> _TASK DIRECTIONS_
All of the records should be given again verbatim.

[PROVIDED DATA]

HSE06 on r2SCAN geometries run on amorphous InGaZnO4 (cooled at 270 K/ps), O atom (bonded to 2 In and 2 Ga; 2.52 Å from the defect) at interstitial H (charge +1; as a hydroxyl; nearest metals Ga at 2.4 Å, In at 2.6 Å, In at 2.8 Å, Zn at 2.9 Å and Ga at 3.1 Å) (remark: such values missed their lab check; a learned potential made the glass) finished: ¹⁷O quadrupole coupling C_Q (eQV_zz/h) = -2.77 MHz
r2SCAN with HSE06 band edges run on wurtzite zinc(II) oxide, point defect Pt_Zn (remark: such peaks were too low in GaN) finished: emission maximum assuming radiative electron capture by a center of charge +2 = 0.84 eV
r2SCAN+rVV10 run on freestanding anatase-phase (I41/amd) TiO2 nanosheet with (100) faces and 8 cation layers, double-sided adsorption, 2 H2O per side per (2×1) cell of 72 Å² (remark: the same calculation in HSE06 missed its lab check; sensitive to the arrangement of H; the k-mesh can miss a band edge) finished: ionisation potential from the bulk valence band maximum averaged over the two faces = 7.05 eV
ωB97M-V/SMD//B3LYP-D4 with 12 explicit outer waters plus a DLPNO-CCSD(T) correction found without them run on reaction [ZrF(OH)3(H2O)2](aq) ⇌ [ZrF(OH)4(H2O)]⁻(aq) + H⁺(aq) (remark: the same calculation in ωB97M-V/SMD missed its lab check; the method's mean absolute error on like measurements is 1.9 log units) finished: −log Ka at 25 °C = 5.0
r2SCAN run on P at the coherent interface of Rh(111) with Ru(0001), most stable site, one solute atom per 0.75 nm², matched at 1:1 surface cells, rotated by 0°, Ru strained by -0.6% and -0.6% (remark: an idealized interface, with no sites tried inside the Ru) finished: shortest P–Rh interatomic distance involving the solute = 2.45 Å, Bader charge of the phosphorus solute = -0.09 e, Voronoi volume of the P solute = 13.5 Å³
RPA@PBEsol//r2SCAN+rVV10 run on NH3 adsorbed on bare MgO(100), coverage 0.71 per nm², intact finished: E_ads (negative for stable adsorption) = -0.54 eV
harmonic transition-state theory on r2SCAN+rVV10//rev-vdW-DF2 run on surface reaction SiClN(C(CH3)(NCH3))(CH3)(ads) → SiN(C(CH3)(NCH3))(CH3)(ads) + Cl(ads) on CoSi(100) (Co/Si termination) (remark: the same calculation in rev-vdW-DF2 missed its lab check on barriers; the slab's lower magnetic state isn't used) finished: log10 of the forward rate coefficient in s⁻¹ at 200 °C = 10.0, log10 of the forward rate coefficient in s⁻¹ at 300 °C = 10.6, log10 of the forward rate coefficient in s⁻¹ at 400 °C = 11.0, log₁₀(k_−1/s⁻¹), reverse step, per site with θ = 1 for each reacting adsorbate, T = 300 °C = 13.0
LAK + Boltzmann transport with a constant mean free path run on intermetallic PdBi (space group P21/c), r2SCAN-relaxed structure, a < c < b (remark: the same calculation in r2SCAN missed its lab check) finished: orientationally averaged weak-field ordinary Hall coefficient at 295 K = 0.398 ×10⁻¹⁰ m³/C
one-shot HSE06 on r2SCAN+rVV10 orbitals and geometries run on slab model of the orthorhombic Pca21 Hf0.5Zr0.5O2 (011) surface (free-standing, 8 cation layers), polarization along the c axis, alternating Hf/Zr layers, coverage of 3 NH3 per 37 Å² on each surface (remark: this method missed its lab check; some molecules are loosely bound and turn easily; sensitive to the arrangement of H; the k-mesh can miss a band edge) finished: ionisation potential from the bulk valence band maximum at the positively polarised face = 5.58 eV, ionization energy (IE) from the bulk VBM at the face with negative polarization charge = 6.51 eV
r2SCAN+rVV10 run on tetragonal (P42/nmc) phase of HfO2 doped with Y on 6.25% of cation sites, with 1.56% of the O sites vacant for charge compensation, in-plane cell vectors of the polar phase's (111) plane scaled by +1% biaxial strain, own orientation of lowest energy, one special quasi-random Hf30Y2O63 cell (remark: the tetragonal cell is distorted, and is tetragonal only on average) finished: effective CN of Y = 7.5, mean bond length of yttrium atoms = 2.315 Å, effective CN of Hf = 6.5, mean bond length of hafnium atoms = 2.132 Å, effective CN of O = 3.3, mean bond length of oxygen atoms = 2.141 Å
harmonic transition-state theory on r2SCAN+rVV10//rev-vdW-DF2 run on conversion of adsorbed CHNC(CH3)NC and adsorbed oxygen into adsorbed CNC(CH3)NC and adsorbed OH on Co(0001) (remark: the same calculation in rev-vdW-DF2 missed its lab check on barriers; its magnetic state may differ from rev-vdW-DF2's) finished: base-10 logarithm of the per-site forward rate constant in s⁻¹ at 200 °C and unit coverages = 1.6, base-10 logarithm of the per-site forward rate constant in s⁻¹ at 300 °C and unit coverages = 3.8, base-10 logarithm of the per-site forward rate constant in s⁻¹ at 400 °C and unit coverages = 5.4, log₁₀(k_−1/s⁻¹), reverse step, per site with θ = 1 for each reacting adsorbate, T = 300 °C = -1.4
optB88-vdW//rev-vdW-DF2 run on SiH(CH3)3(a) → SiH(CH3)2(a) + CH3(a) on silicon-precovered ruthenium (0001) at 11.8 Si nm⁻², 1.02 nm² surface supercell (remark: the same calculation in rev-vdW-DF2 missed its lab check on clean surfaces' barriers; the surface itself rearranges; the layer rearranges into a lower form than its reference; the barrier may be too high, as the path starts above the reactants' lowest state; counts from the reactant's rearranged layer; the top may be too high, as its layer is in a higher form than the reactant's) finished: transition-state energy relative to the adsorbed reactant = 1.52 eV
ωB97M-V//r2SCAN+rVV10 run on amorphous Si2N2O with 1.7 NH2, 3.4 OH and 3.4 NH per nm², reaction N-H* + BCl3 → N-BCl2* + HCl, 1.18 nm² cell (remark: r2SCAN+rVV10 missed its lab check on barriers; its edge-sharing tetrahedra may be unusually reactive; one patch of a glass that a learned potential made; the slab has a lower form) finished: ETS relative to the separated reactants = -0.76 eV
r2SCAN on r2SCAN+rVV10 geometries run on standard-density a-SiO2 network prepared by the bond-switch technique, one CH4 molecule, most stable site in a single supercell, center 3.25 Å from the nearest unperturbed host atom, shortest guest–host distance d(H–O) = 2.41 Å (remark: not checked against measurements; the glass is a bond-switching model) finished: E(host + dissolved gas) − E(host) − E(free gas) = -0.05 eV
r2SCAN+rVV10//rev-vdW-DF2 run on SiH2I2 adsorbed on the (111) face of NiSi terminated by both nickel and silicon and already bearing 2.6 silicon adatoms per square nanometer, 1.16 nm² surface supercell (remark: the same calculation in rev-vdW-DF2 missed its lab check on clean surfaces) finished: adsorption energy (negative values indicate binding) = -0.61 eV
ωB97M-V//ωB97X-D3(BJ) run on gas-phase ion-pair formation e⁻ + isoprene → CH2CHC(CH2)2⁺ (rearranged) + H⁻ + e⁻, parent molecule: 2-methyl-1,3-butadiene (remark: not checked against measurements; unsure, as CCSD(T) disagrees) finished: thermochemical reaction threshold ΔE(0 K) = 10.86 eV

[/PROVIDED DATA]

> _RESULT FOR THIS TASK_
HSE06 on r2SCAN geometries run on amorphous InGaZnO4 (cooled at 270 K/ps), O atom (bonded to 2 In and 2 Ga; 2.52 Å from the defect) at interstitial H (charge +1; as a hydroxyl; nearest metals Ga at 2.4 Å, In at 2.6 Å, In at 2.8 Å, Zn at 2.9 Å and Ga at 3.1 Å) (remark: such values missed their lab check; a learned potential made the glass) finished: ¹⁷O quadrupole coupling C_Q (eQV_zz/h) = -2.77 MHz
r2SCAN with HSE06 band edges run on wurtzite zinc(II) oxide, point defect Pt_Zn (remark: such peaks were too low in GaN) finished: emission maximum assuming radiative electron capture by a center of charge +2 = 0.84 eV
r2SCAN+rVV10 run on freestanding anatase-phase (I41/amd) TiO2 nanosheet with (100) faces and 8 cation layers, double-sided adsorption, 2 H2O per side per (2×1) cell of 72 Å² (remark: the same calculation in HSE06 missed its lab check; sensitive to the arrangement of H; the k-mesh can miss a band edge) finished: ionisation potential from the bulk valence band maximum averaged over the two faces = 7.05 eV
ωB97M-V/SMD//B3LYP-D4 with 12 explicit outer waters plus a DLPNO-CCSD(T) correction found without them run on reaction [ZrF(OH)3(H2O)2](aq) ⇌ [ZrF(OH)4(H2O)]⁻(aq) + H⁺(aq) (remark: the same calculation in ωB97M-V/SMD missed its lab check; the method's mean absolute error on like measurements is 1.9 log units) finished: −log Ka at 25 °C = 5.0
r2SCAN run on P at the coherent interface of Rh(111) with Ru(0001), most stable site, one solute atom per 0.75 nm², matched at 1:1 surface cells, rotated by 0°, Ru strained by -0.6% and -0.6% (remark: an idealized interface, with no sites tried inside the Ru) finished: shortest P–Rh interatomic distance involving the solute = 2.45 Å, Bader charge of the phosphorus solute = -0.09 e, Voronoi volume of the P solute = 13.5 Å³
RPA@PBEsol//r2SCAN+rVV10 run on NH3 adsorbed on bare MgO(100), coverage 0.71 per nm², intact finished: E_ads (negative for stable adsorption) = -0.54 eV
harmonic transition-state theory on r2SCAN+rVV10//rev-vdW-DF2 run on surface reaction SiClN(C(CH3)(NCH3))(CH3)(ads) → SiN(C(CH3)(NCH3))(CH3)(ads) + Cl(ads) on CoSi(100) (Co/Si termination) (remark: the same calculation in rev-vdW-DF2 missed its lab check on barriers; the slab's lower magnetic state isn't used) finished: log10 of the forward rate coefficient in s⁻¹ at 200 °C = 10.0, log10 of the forward rate coefficient in s⁻¹ at 300 °C = 10.6, log10 of the forward rate coefficient in s⁻¹ at 400 °C = 11.0, log₁₀(k_−1/s⁻¹), reverse step, per site with θ = 1 for each reacting adsorbate, T = 300 °C = 13.0
LAK + Boltzmann transport with a constant mean free path run on intermetallic PdBi (space group P21/c), r2SCAN-relaxed structure, a < c < b (remark: the same calculation in r2SCAN missed its lab check) finished: orientationally averaged weak-field ordinary Hall coefficient at 295 K = 0.398 ×10⁻¹⁰ m³/C
one-shot HSE06 on r2SCAN+rVV10 orbitals and geometries run on slab model of the orthorhombic Pca21 Hf0.5Zr0.5O2 (011) surface (free-standing, 8 cation layers), polarization along the c axis, alternating Hf/Zr layers, coverage of 3 NH3 per 37 Å² on each surface (remark: this method missed its lab check; some molecules are loosely bound and turn easily; sensitive to the arrangement of H; the k-mesh can miss a band edge) finished: ionisation potential from the bulk valence band maximum at the positively polarised face = 5.58 eV, ionization energy (IE) from the bulk VBM at the face with negative polarization charge = 6.51 eV
r2SCAN+rVV10 run on tetragonal (P42/nmc) phase of HfO2 doped with Y on 6.25% of cation sites, with 1.56% of the O sites vacant for charge compensation, in-plane cell vectors of the polar phase's (111) plane scaled by +1% biaxial strain, own orientation of lowest energy, one special quasi-random Hf30Y2O63 cell (remark: the tetragonal cell is distorted, and is tetragonal only on average) finished: effective CN of Y = 7.5, mean bond length of yttrium atoms = 2.315 Å, effective CN of Hf = 6.5, mean bond length of hafnium atoms = 2.132 Å, effective CN of O = 3.3, mean bond length of oxygen atoms = 2.141 Å
harmonic transition-state theory on r2SCAN+rVV10//rev-vdW-DF2 run on conversion of adsorbed CHNC(CH3)NC and adsorbed oxygen into adsorbed CNC(CH3)NC and adsorbed OH on Co(0001) (remark: the same calculation in rev-vdW-DF2 missed its lab check on barriers; its magnetic state may differ from rev-vdW-DF2's) finished: base-10 logarithm of the per-site forward rate constant in s⁻¹ at 200 °C and unit coverages = 1.6, base-10 logarithm of the per-site forward rate constant in s⁻¹ at 300 °C and unit coverages = 3.8, base-10 logarithm of the per-site forward rate constant in s⁻¹ at 400 °C and unit coverages = 5.4, log₁₀(k_−1/s⁻¹), reverse step, per site with θ = 1 for each reacting adsorbate, T = 300 °C = -1.4
optB88-vdW//rev-vdW-DF2 run on SiH(CH3)3(a) → SiH(CH3)2(a) + CH3(a) on silicon-precovered ruthenium (0001) at 11.8 Si nm⁻², 1.02 nm² surface supercell (remark: the same calculation in rev-vdW-DF2 missed its lab check on clean surfaces' barriers; the surface itself rearranges; the layer rearranges into a lower form than its reference; the barrier may be too high, as the path starts above the reactants' lowest state; counts from the reactant's rearranged layer; the top may be too high, as its layer is in a higher form than the reactant's) finished: transition-state energy relative to the adsorbed reactant = 1.52 eV
ωB97M-V//r2SCAN+rVV10 run on amorphous Si2N2O with 1.7 NH2, 3.4 OH and 3.4 NH per nm², reaction N-H* + BCl3 → N-BCl2* + HCl, 1.18 nm² cell (remark: r2SCAN+rVV10 missed its lab check on barriers; its edge-sharing tetrahedra may be unusually reactive; one patch of a glass that a learned potential made; the slab has a lower form) finished: ETS relative to the separated reactants = -0.76 eV
r2SCAN on r2SCAN+rVV10 geometries run on standard-density a-SiO2 network prepared by the bond-switch technique, one CH4 molecule, most stable site in a single supercell, center 3.25 Å from the nearest unperturbed host atom, shortest guest–host distance d(H–O) = 2.41 Å (remark: not checked against measurements; the glass is a bond-switching model) finished: E(host + dissolved gas) − E(host) − E(free gas) = -0.05 eV
r2SCAN+rVV10//rev-vdW-DF2 run on SiH2I2 adsorbed on the (111) face of NiSi terminated by both nickel and silicon and already bearing 2.6 silicon adatoms per square nanometer, 1.16 nm² surface supercell (remark: the same calculation in rev-vdW-DF2 missed its lab check on clean surfaces) finished: adsorption energy (negative values indicate binding) = -0.61 eV
ωB97M-V//ωB97X-D3(BJ) run on gas-phase ion-pair formation e⁻ + isoprene → CH2CHC(CH2)2⁺ (rearranged) + H⁻ + e⁻, parent molecule: 2-methyl-1,3-butadiene (remark: not checked against measurements; unsure, as CCSD(T) disagrees) finished: thermochemical reaction threshold ΔE(0 K) = 10.86 eV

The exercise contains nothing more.